Task objective - Go through the material below and copy each line where the word "strained" appears.

Information -
Relaxed structures: Fm-3m HfN(100) on P21/m ZrSe3(001)

6 cells of HfN(100) on 3 of ZrSe3(001), with [011] along [1-10]; the film is strained by +3.4% and −3.3% in the plane and +0.1% along its normal. The learned potential PET-MAD placed the film on the substrate, for up to three pairs of terminations. DFT then relaxed up to 6 Å on each side of the interface, with the rest of the substrate held and the rest of the film rigid, and the same atoms of each slab alone.

The interface (36 Hf, 36 N, 54 Se and 18 Zr atoms), relaxed in r2SCAN+rVV10:
144
Lattice="3.761 5.4177 0 -7.522 5.4177 0 0 0 53.76" pbc="T T F"
Se -2.828 2.155 7.28
Se 0.933 2.155 7.28
Se -6.58 5.232 7.255
Se -2.819 5.232 7.255
Se 0.942 5.232 7.255
Se -2.828 7.573 7.28
Zr -0.943 0.978 8.901
Zr -4.704 6.396 8.901
Zr -0.943 6.396 8.901
Se -4.701 3.69 9.888
Se -0.94 3.69 9.888
Se -4.701 9.107 9.888
Se -6.583 6.395 10.883
Se -2.822 6.395 10.883
Se 0.939 6.395 10.883
Zr -2.821 3.688 11.869
Zr 0.94 3.688 11.869
Zr -2.821 9.106 11.869
Se -0.94 2.49 13.474
Se -4.701 4.844 13.531
Se -0.94 4.844 13.531
Se 2.821 4.844 13.531
Se -4.701 7.908 13.474
Se -0.94 7.907 13.474
Se -6.582 6.474 16.71
Se -2.821 6.474 16.71
Se 0.94 6.474 16.71
Se -2.821 3.41 16.768
Se 0.94 3.41 16.768
Se -2.821 8.828 16.768
Zr -0.94 2.211 18.372
Zr -4.701 7.629 18.372
Zr -0.94 7.629 18.372
Se -4.701 4.924 19.345
Se -0.94 4.924 19.345
Se 2.821 4.924 19.345
Se -2.821 2.209 20.361
Se 0.94 2.209 20.361
Se -2.821 7.627 20.361
Zr -6.582 4.922 21.333
Zr -2.821 4.922 21.333
Zr 0.94 4.922 21.333
Se -4.701 3.724 22.938
Se -0.94 3.724 22.938
Se -4.701 9.141 22.938
Se -4.701 6.078 22.995
Se -0.94 6.078 22.995
Se 2.821 6.078 22.995
Se -2.821 2.29 26.174
Se 0.94 2.29 26.174
Se -2.821 4.644 26.232
Se 0.94 4.644 26.232
Se -2.821 7.708 26.174
Se -2.821 10.062 26.232
Zr -4.701 3.445 27.836
Zr -0.94 3.445 27.836
Zr -4.701 8.863 27.836
Se -4.697 6.156 28.837
Se -0.959 0.737 28.871
Se -0.919 6.157 28.874
Se -2.828 3.434 29.811
Se 0.949 3.456 29.811
Se -2.82 8.863 29.821
Zr -6.573 6.161 30.81
Zr -2.824 6.152 30.815
Zr 0.943 6.157 30.894
Se -0.811 2.129 32.351
Se -4.727 4.822 32.372
Se -1.063 4.761 32.353
Se 2.804 4.803 32.428
Se -4.674 7.496 32.37
Se -0.912 7.512 32.431
Hf -4.682 6.17 34.821
Hf 0.318 2.536 35.09
Hf -2.156 4.389 35.089
Hf 2.217 5.26 35.074
Hf -0.295 7.084 35.077
Hf -2.8 8.88 35.14
N -1.896 2.108 35.197
N -4.351 3.904 35.215
N 0.057 4.819 35.195
N -6.844 5.732 35.16
N -2.519 6.61 35.161
N -5.008 8.438 35.215
N 0.326 2.558 37.265
N -2.164 4.367 37.267
N 2.228 5.27 37.285
N -4.681 6.171 37.253
N -0.306 7.073 37.286
N -2.8 8.88 37.262
Hf -1.874 2.102 37.404
Hf -4.355 3.934 37.402
Hf 0.036 4.823 37.403
Hf -6.849 5.736 37.391
Hf -2.513 6.606 37.391
Hf -5.005 8.409 37.401
Hf 0.336 2.557 39.578
Hf -2.174 4.369 39.579
Hf 2.219 5.267 39.588
Hf -4.68 6.172 39.602
Hf -0.296 7.076 39.588
Hf -2.8 8.881 39.571
N -1.857 2.107 39.678
N -4.37 3.914 39.679
N 0.019 4.819 39.678
N -6.876 5.717 39.672
N -2.484 6.627 39.672
N -4.99 8.429 39.679
Hf -1.858 2.11 41.881
N 0.336 2.562 41.881
Hf -4.366 3.916 41.881
N -2.172 4.368 41.881
Hf 0.022 4.819 41.881
N 2.216 5.271 41.881
Hf -6.873 5.722 41.881
N -4.679 6.173 41.881
Hf -2.485 6.625 41.881
N -0.291 7.076 41.881
Hf -4.992 8.431 41.881
N -2.799 8.882 41.881
Hf 0.336 2.561 44.129
Hf -2.172 4.367 44.129
Hf 2.216 5.27 44.129
Hf -4.679 6.173 44.129
Hf -0.291 7.076 44.129
Hf -2.798 8.882 44.129
N -1.857 2.109 44.153
N -4.364 3.915 44.153
N 0.023 4.818 44.153
N -6.872 5.721 44.153
N -2.484 6.624 44.153
N -4.991 8.43 44.153
Hf -1.856 2.11 46.29
Hf -4.363 3.915 46.29
Hf 0.025 4.818 46.29
Hf -6.871 5.721 46.29
Hf -2.483 6.624 46.29
Hf -4.99 8.43 46.29
N 0.337 2.561 46.481
N -2.17 4.367 46.481
N 2.218 5.27 46.481
N -4.677 6.173 46.481
N -0.289 7.076 46.481
N -2.797 8.882 46.481

The strained slab of Fm-3m HfN(100) alone (36 Hf and 36 N atoms), relaxed in r2SCAN+rVV10:
72
Lattice="3.761 5.4177 0 -7.522 5.4177 0 0 0 25.6" pbc="T T F"
N -1.855 2.115 7.096
N -4.362 3.92 7.097
N 0.025 4.823 7.097
N -6.87 5.726 7.097
N -2.482 6.629 7.097
N -4.989 8.435 7.097
Hf 0.339 2.566 7.274
Hf -2.168 4.372 7.274
Hf 2.219 5.275 7.274
Hf -4.676 6.178 7.274
Hf -0.288 7.081 7.274
Hf -2.795 8.887 7.274
N 0.339 2.567 9.373
N -2.168 4.372 9.373
N 2.219 5.275 9.373
N -4.676 6.178 9.373
N -0.288 7.081 9.373
N -2.795 8.887 9.373
Hf -1.855 2.115 9.46
Hf -4.362 3.921 9.46
Hf 0.025 4.824 9.46
Hf -6.87 5.727 9.46
Hf -2.482 6.63 9.46
Hf -4.989 8.435 9.46
Hf 0.339 2.567 11.622
Hf -2.168 4.373 11.623
Hf 2.219 5.276 11.623
Hf -4.676 6.179 11.623
Hf -0.288 7.082 11.622
Hf -2.795 8.887 11.623
N -1.855 2.116 11.726
N -4.362 3.921 11.726
N 0.026 4.824 11.726
N -6.87 5.727 11.726
N -2.482 6.63 11.726
N -4.989 8.436 11.726
Hf -1.855 2.115 13.923
N 0.339 2.567 13.923
Hf -4.362 3.921 13.923
N -2.168 4.373 13.923
Hf 0.026 4.824 13.923
N 2.22 5.276 13.923
Hf -6.87 5.727 13.923
N -4.676 6.179 13.923
Hf -2.482 6.63 13.923
N -0.288 7.082 13.923
Hf -4.989 8.436 13.923
N -2.795 8.888 13.923
N -1.854 2.115 16.195
Hf 0.339 2.566 16.171
N -4.361 3.921 16.195
Hf -2.168 4.372 16.171
N 0.027 4.824 16.195
Hf 2.22 5.275 16.171
N -6.868 5.726 16.195
Hf -4.676 6.178 16.171
N -2.48 6.629 16.195
Hf -0.288 7.081 16.171
N -4.988 8.435 16.195
Hf -2.795 8.887 16.171
Hf -1.853 2.115 18.332
Hf -4.36 3.921 18.332
Hf 0.028 4.824 18.332
Hf -6.867 5.726 18.332
Hf -2.479 6.63 18.332
Hf -4.987 8.435 18.332
N 0.341 2.566 18.523
N -2.167 4.372 18.523
N 2.221 5.275 18.523
N -4.674 6.178 18.523
N -0.286 7.081 18.523
N -2.793 8.887 18.523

Exercise result -
6 cells of HfN(100) on 3 of ZrSe3(001), with [011] along [1-10]; the film is strained by +3.4% and −3.3% in the plane and +0.1% along its normal. The learned potential PET-MAD placed the film on the substrate, for up to three pairs of terminations. DFT then relaxed up to 6 Å on each side of the interface, with the rest of the substrate held and the rest of the film rigid, and the same atoms of each slab alone.
The strained slab of Fm-3m HfN(100) alone (36 Hf and 36 N atoms), relaxed in r2SCAN+rVV10:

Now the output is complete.